Search string "missing": state how many lines in the material below contain it, and nothing else.
------------
Simulation summary

Calculations on Lu₃Os in Pnma, No. 62 (r2SCAN-optimized geometry with lattice parameters c < a < b) with r2SCAN + SOC + Boltzmann transport with a constant mean free path (remark: the same calculation in r2SCAN missed its lab check) yield an apparent carrier density from the size of the mean Hall coefficient at 295 K of 0.704 ×10²² cm⁻³ and a Hall mobility at 295 K per nm of mean free path of 2.25 cm²/(V s). With LAK + Boltzmann transport with a constant mean free path, we obtain for ZrNi₂ in Fd-3m, No. 227 (relaxed using the r2SCAN functional) (remark: the same calculation in r2SCAN missed its lab check; the lattice has imaginary phonons at 295 K in one or more functionals; the mean Hall coefficient's sign depends on the scattering that is assumed) an apparent carrier density from the size of the mean Hall coefficient at 295 K of 8.31 ×10²² cm⁻³ and a Hall mobility at 295 K per nm of mean free path of 0.614 cm²/(V s). With LAK + Boltzmann transport with a constant mean free path, we obtain for NbNiP₂ in Pnma, No. 62 (r²SCAN meta-GGA geometry, axes labelled c, a, b from longest to shortest) (remark: the same calculation in r2SCAN missed its lab check) an apparent carrier density from the size of the mean Hall coefficient at 295 K of 2.02 ×10²² cm⁻³ and a Hall mobility at 295 K per nm of mean free path of 1.19 cm²/(V s). With HSE06 + Boltzmann transport with a constant mean free path, we obtain for TaNiAs in Pnma, No. 62 (r²SCAN meta-GGA geometry, axes labelled c, a, b from longest to shortest) (remark: the same calculation in r2SCAN missed its lab check) an apparent carrier density from the size of the mean Hall coefficient at 295 K of 0.192 ×10²² cm⁻³ and a Hall mobility at 295 K per nm of mean free path of 6.03 cm²/(V s). With PBEsol + Boltzmann transport with a constant mean free path, we obtain for Li₂AuSn₂ in I4₁/amd, No. 141 (relaxed using the r2SCAN functional) (remark: the same calculation in r2SCAN missed its lab check) an apparent carrier density from the size of the mean Hall coefficient at 295 K of 1.05 ×10²² cm⁻³ and a Hall mobility at 295 K per nm of mean free path of 3.20 cm²/(V s). With r2SCAN + SOC + Boltzmann transport with a constant mean free path, we obtain for LaIrSi3 in I4mm (r2SCAN structure) (remark: the same calculation in r2SCAN missed its lab check) an apparent carrier density from the size of the mean Hall coefficient at 295 K of 7.22 ×10²² cm⁻³ and a Hall mobility at 295 K per nm of mean free path of 0.423 cm²/(V s). Calculations on L12 ScGa3 in Pm-3m (r2SCAN structure) with HSE06 + Boltzmann transport with a constant mean free path (remark: the same calculation in r2SCAN missed its lab check) yield an apparent carrier density from the size of the mean Hall coefficient at 295 K of 3.25 ×10²² cm⁻³ and a Hall mobility at 295 K per nm of mean free path of 2.07 cm²/(V s). With r2SCAN + Boltzmann transport with a constant mean free path, we obtain for Zr₂PdSb₃ in P-4m2, No. 115 (relaxed using the r2SCAN functional) (remark: this method missed its lab check; the bands' parts of the mean Hall coefficient nearly cancel, so unequal scattering could change even its sign; so anisotropic that a polycrystal's value can lie far from the mean) an apparent carrier density from the size of the mean Hall coefficient at 295 K of 2.11 ×10²² cm⁻³ and a Hall mobility at 295 K per nm of mean free path of 1.49 cm²/(V s). Calculations on Zr5Al4 in P63/mcm (r2SCAN structure) with r2SCAN + Boltzmann transport with a constant mean free path (remark: this method missed its lab check; so anisotropic that a polycrystal's value can lie far from the mean) yield an apparent carrier density from the size of the mean Hall coefficient at 295 K of 1.77 ×10²² cm⁻³ and a Hall mobility at 295 K per nm of mean free path of 1.80 cm²/(V s). With LAK + Boltzmann transport with a constant mean free path, we obtain for MAX-phase Zr₂InN (relaxed using the r2SCAN functional) (remark: the same calculation in r2SCAN missed its lab check) an apparent carrier density from the size of the mean Hall coefficient at 295 K of 2.54 ×10²² cm⁻³ and a Hall mobility at 295 K per nm of mean free path of 1.42 cm²/(V s). With r2SCAN + Boltzmann transport with a constant mean free path, we obtain for BaCu₈P₄ in I4/m, No. 87 (relaxed using the r2SCAN functional) (remark: this method missed its lab check; so anisotropic that a polycrystal's value can lie far from the mean) an apparent carrier density from the size of the mean Hall coefficient at 295 K of 1.72 ×10²² cm⁻³ and a Hall mobility at 295 K per nm of mean free path of 1.73 cm²/(V s). With r2SCAN + Boltzmann transport with a constant mean free path, we obtain for LiTi₃S₆ in P-3m1, No. 164 (relaxed using the r2SCAN functional) (remark: this method missed its lab check; without dispersion, so weakly bound layers or chains may lie too far apart; so anisotropic that a polycrystal's value can lie far from the mean; numerically unsure, as it hardly conducts in one direction) an apparent carrier density from the size of the mean Hall coefficient at 295 K of 0.761 ×10²² cm⁻³.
First-principles data

InGaZnO4 (amorphous, low density, 5.53 g/cm³), O atom (bonded to 1 Ga and 2 Zn at 1.83 to 1.94 Å), defect-free, quenched sample 6 by LAK on r2SCAN geometries (remark: such values missed their lab check; a learned potential made the glass) => ¹⁷O quadrupole coupling constant (C_Q) 4.29 MHz
amorphous InGaZnO_x (In/Ga/Zn molar ratio 4/2/3), O atom (bonded to 1 In, 1 Ga and 1 Zn at 1.82 to 2.11 Å), defect-free, quenched sample 5 by HSE06 on r2SCAN geometries (remark: such values missed their lab check; a learned potential made the glass) => ¹⁷O quadrupole coupling constant (C_Q) 6.30 MHz
amorphous InGaZnO_x (In/Ga/Zn molar ratio 2/1/1), O atom (bonded to 2 In and 2 Ga; 3.89 Å from the defect) at interstitial H (charge +1; as a hydroxyl; nearest metals In at 2.6 Å, Ga at 2.6 Å, In at 2.7 Å, Ga at 2.8 Å and In at 2.8 Å) by r2SCAN (remark: such values missed their lab check; a learned potential made the glass) => ¹⁷O quadrupole coupling constant (C_Q) 2.04 MHz, asymmetry η_Q of the quadrupole coupling tensor 0.56
amorphous In-Ga oxide (In:Ga = 1:1), O atom (bonded to 3 Ga; 3.86 Å from the defect) at interstitial H (charge +1; as a hydroxyl; nearest metals Ga at 2.5 Å, Ga at 2.7 Å, In at 2.7 Å, In at 2.7 Å and Ga at 2.8 Å) by LAK on r2SCAN geometries (remark: such values missed their lab check; a learned potential made the glass) => ¹⁷O quadrupole coupling constant (C_Q) 6.27 MHz
amorphous In-Ga-Zn oxide (In:Ga:Zn = 2:2:1), O atom (bonded to 1 In, 2 Ga and 1 Zn; 2.80 Å from the defect) at interstitial H (charge +1; as a hydroxyl; nearest metals Ga at 2.3 Å, Ga at 2.5 Å, Ga at 2.6 Å, In at 2.7 Å and In at 3.5 Å) by r2SCAN (remark: such values missed their lab check; a learned potential made the glass; includes a lasting rearrangement of the glass) => ¹⁷O quadrupole coupling constant (C_Q) -3.26 MHz, asymmetry η_Q of the quadrupole coupling tensor 0.63
In-Zn-O in the amorphous phase (In:Zn at. ratio 1:3), O atom (bonded to 4 Zn at 1.96 to 2.18 Å), defect-free, quenched sample 4 by r2SCAN (remark: such values missed their lab check; a learned potential made the glass) => ¹⁷O quadrupole coupling constant (C_Q) 2.95 MHz, asymmetry η_Q of the quadrupole coupling tensor 0.82
amorphous Ga-Zn oxide (Ga:Zn = 1:2), O atom (bonded to 2 Ga and 2 Zn at 1.89 to 2.12 Å), defect-free, quenched sample 1 by LAK on r2SCAN geometries (remark: such values missed their lab check; a learned potential made the glass) => ¹⁷O quadrupole coupling constant (C_Q) 1.01 MHz
Ga-Zn-O in the amorphous phase (Ga:Zn at. ratio 1:1), O atom (bonded to 2 Ga and 1 Zn; 3.08 Å from the defect) at an O vacancy (charge +2; the missing O was bonded to 2 Ga and 1 Zn; nearest metals Zn at 2.7 Å, Ga at 2.7 Å, Ga at 3.1 Å, Zn at 3.7 Å and Ga at 3.8 Å) by LAK on r2SCAN geometries (remark: such values missed their lab check; a learned potential made the glass) => ¹⁷O quadrupole coupling constant (C_Q) 4.23 MHz
amorphous InGaZnO_x (In/Ga/Zn molar ratio 5/1/3), O atom (bonded to 3 In and 1 Zn; 3.92 Å from the defect) at interstitial H (charge +1; as a hydroxyl; nearest metals Zn at 2.4 Å, In at 2.5 Å, In at 2.8 Å, In at 3.0 Å and In at 3.1 Å) by LAK on r2SCAN geometries (remark: such values missed their lab check; a learned potential made the glass) => ¹⁷O quadrupole coupling constant (C_Q) -2.46 MHz
In-Ga-O in the amorphous phase (In:Ga at. ratio 3:1), O atom (bonded to 3 In at 2.12 to 2.17 Å), defect-free, quenched sample 3 by LAK on r2SCAN geometries (remark: such values missed their lab check; a learned potential made the glass) => ¹⁷O quadrupole coupling constant (C_Q) 3.31 MHz
amorphous InGaZnO_x (In/Ga/Zn molar ratio 1/1/4), O atom (bonded to 1 Ga and 3 Zn; 2.92 Å from the defect) at an O vacancy holding one H (charge -1; as H on metal; the missing O was bonded to 1 Ga and 2 Zn; nearest metals Zn at 1.6 Å, Zn at 1.7 Å, Zn at 2.1 Å, Zn at 2.2 Å and Zn at 3.3 Å) by HSE06 on r2SCAN geometries (remark: such values missed their lab check; a learned potential made the glass; it may ionize in a larger cell; metals trap two of the electrons, and in HSE06 such forms are almost never as stable as charge +1; includes a lasting rearrangement of the glass) => ¹⁷O quadrupole coupling constant (C_Q) -2.68 MHz
In-Ga-O in the amorphous phase (In:Ga at. ratio 1:5), O atom (bonded to 2 In and 2 Ga; 2.66 Å from the defect) at interstitial H (charge -1; as H on metal; nearest metals Ga at 1.7 Å, In at 2.3 Å, Ga at 2.5 Å, In at 2.8 Å and In at 3.1 Å) by r2SCAN (remark: such values missed their lab check; a learned potential made the glass; usually not the lowest form at this charge) => ¹⁷O quadrupole coupling constant (C_Q) -2.36 MHz, asymmetry η_Q of the quadrupole coupling tensor 0.48
amorphous InGaZnO_x (In/Ga/Zn molar ratio 3/1/2), O atom (bonded to 2 In and 1 Ga; 3.99 Å from the defect) at interstitial H (charge +1; as a hydroxyl; nearest metals Zn at 2.3 Å, Ga at 2.4 Å, Zn at 2.7 Å, In at 2.8 Å and Ga at 2.9 Å) by LAK on r2SCAN geometries (remark: such values missed their lab check; a learned potential made the glass) => ¹⁷O quadrupole coupling constant (C_Q) 5.12 MHz
amorphous InGaZnO_x (In/Ga/Zn molar ratio 1/3/2), O atom (bonded to 1 Ga and 3 Zn at 1.87 to 1.98 Å), defect-free, quenched sample 1 by r2SCAN (remark: such values missed their lab check; a learned potential made the glass) => ¹⁷O quadrupole coupling constant (C_Q) 2.12 MHz, asymmetry η_Q of the quadrupole coupling tensor 0.09
amorphous InGaZnO_x (In/Ga/Zn molar ratio 5/1/6), O atom (bonded to 1 In and 3 Zn; 3.05 Å from the defect) at interstitial H (charge +1; as a hydroxyl; nearest metals Zn at 2.4 Å, Zn at 2.6 Å, In at 2.7 Å, In at 2.9 Å and Zn at 3.0 Å) by HSE06 on r2SCAN geometries (remark: such values missed their lab check; a learned potential made the glass; the sign means little, as η is near 1) => ¹⁷O quadrupole coupling constant (C_Q) -1.54 MHz
amorphous InGaZnO_x (In/Ga/Zn molar ratio 1/2/1), O atom (bonded to 3 Ga and 1 Zn; to 2 Ga and 1 Zn without the defect; 3.27 Å from the defect) at an O vacancy holding one H (charge -1; as H on metal; the missing O was bonded to 3 Ga; nearest metals In at 1.6 Å, Zn at 1.7 Å, In at 2.6 Å, Ga at 2.7 Å and Zn at 3.9 Å) by LAK on r2SCAN geometries (remark: such values missed their lab check; a learned potential made the glass; metals trap two of the electrons, and in HSE06 such forms are almost never as stable as charge +1) => ¹⁷O quadrupole coupling constant (C_Q) 2.53 MHz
------------
WRITTEN SOLUTION:
3